- PROBLEM: Your answer is the lines below, exactly, from the one that contains "Ti 0.033 -10.164 -3.989" through the one that contains "Al -1.96 -2.075 -1.994", both included.

- INPUT RECORDS:

Relaxed structures from a DFT study of Al on Ti's site paired with one Ti vacancy in Al2Ti (Cmmm)

They can include metastable forms and reference structures, such as a clean host or a free molecule. Learned potentials proposed many of the starting structures, and made any amorphous part.

A periodic cell (Al97Ti46), relaxed in r2SCAN:
143
Lattice="-7.8275 0 11.9742 -7.8275 0 -11.9742 7.8275 -12.0748 0" pbc="T T T"
Al -3.909 -6.035 -11.941
Al -1.962 -9.996 -9.969
Al -5.868 -2.083 -9.979
Al -7.829 -0.002 -9.981
Al -1.963 -12.073 -7.981
Ti 0.009 -10.195 -7.983
Ti -1.957 -7.931 -7.989
Al -3.914 -6.031 -7.971
Ti -5.878 -4.146 -7.984
Ti -7.833 -1.892 -7.982
Al -5.867 -0.01 -7.976
Al -1.949 -9.985 -5.982
Al 1.96 -10.007 -6.029
Al -3.916 -8.115 -5.994
Al 0.008 -8.12 -6.019
Al -5.886 -6.035 -5.982
Al -1.957 -6.043 -5.985
Al -7.845 -3.977 -6.023
Al -3.915 -3.954 -5.989
Al -9.796 -2.09 -6.034
Al -5.88 -2.092 -5.979
Al -7.828 -0.007 -5.976
Al -3.914 -0.002 -5.979
Al 1.978 -8.072 -4.078
Al 1.958 -12.072 -3.992
Ti -3.915 -10.182 -3.99
Ti 0.033 -10.164 -3.989
Ti 3.914 -10.117 -3.989
Ti -5.852 -7.931 -3.991
Ti -1.966 -7.926 -4.001
Al 0.058 -6.058 -4.036
Al -7.885 -6.045 -3.997
Al -3.915 -6.034 -3.991
Ti -5.862 -4.144 -3.992
Ti -1.954 -4.141 -3.996
Al -9.816 -4.004 -4.006
Ti -11.732 -1.942 -3.987
Ti -7.871 -1.933 -3.993
Ti -3.909 -1.887 -3.992
Al -9.792 -0.016 -3.993
Al 2.018 -6.08 -2.056
Al 3.911 -12.069 -2.006
Al -5.879 -9.978 -1.999
Al -1.95 -9.984 -2.005
Al 1.961 -9.979 -1.97
Al -7.844 -8.094 -1.962
Al -3.911 -8.114 -1.989
Al 0.014 -8.101 -1.977
Al 3.925 -8.042 -1.958
Al -9.831 -6.045 -1.992
Al -5.885 -6.036 -1.998
Al -1.934 -6.045 -2.007
Al -7.847 -3.982 -1.964
Al -3.912 -3.955 -1.993
Al 0.003 -3.96 -1.995
Al -9.791 -2.094 -1.954
Al -5.881 -2.093 -2.003
Al -1.96 -2.075 -1.994
Al -11.746 -0.003 -2.002
Al -7.828 -0.006 -2.01
Al 1.959 -12.07 -0.015
Al 5.864 -12.067 -0.005
Ti -7.828 -10.182 0.003
Ti -3.914 -10.191 -0.01
Ti 0.005 -10.183 -0.021
Ti 3.911 -10.146 -0.033
Ti -5.875 -7.915 0.017
Ti -1.959 -7.927 0.018
Al -7.837 -6.032 0.001
Al -3.914 -6.033 -0.01
Al 0.01 -6.037 -0.021
Ti -5.876 -4.155 0.012
Ti -1.941 -4.15 -0.003
Ti 1.952 -4.144 0.01
Ti -11.737 -1.918 -0.013
Ti -7.832 -1.894 -0.004
Ti -3.916 -1.884 -0.006
Ti -0.003 -1.878 -0.004
Al -13.695 -0.004 -0.01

- RESULT FOR THIS TASK:
Ti 0.033 -10.164 -3.989
Ti 3.914 -10.117 -3.989
Ti -5.852 -7.931 -3.991
Ti -1.966 -7.926 -4.001
Al 0.058 -6.058 -4.036
Al -7.885 -6.045 -3.997
Al -3.915 -6.034 -3.991
Ti -5.862 -4.144 -3.992
Ti -1.954 -4.141 -3.996
Al -9.816 -4.004 -4.006
Ti -11.732 -1.942 -3.987
Ti -7.871 -1.933 -3.993
Ti -3.909 -1.887 -3.992
Al -9.792 -0.016 -3.993
Al 2.018 -6.08 -2.056
Al 3.911 -12.069 -2.006
Al -5.879 -9.978 -1.999
Al -1.95 -9.984 -2.005
Al 1.961 -9.979 -1.97
Al -7.844 -8.094 -1.962
Al -3.911 -8.114 -1.989
Al 0.014 -8.101 -1.977
Al 3.925 -8.042 -1.958
Al -9.831 -6.045 -1.992
Al -5.885 -6.036 -1.998
Al -1.934 -6.045 -2.007
Al -7.847 -3.982 -1.964
Al -3.912 -3.955 -1.993
Al 0.003 -3.96 -1.995
Al -9.791 -2.094 -1.954
Al -5.881 -2.093 -2.003
Al -1.96 -2.075 -1.994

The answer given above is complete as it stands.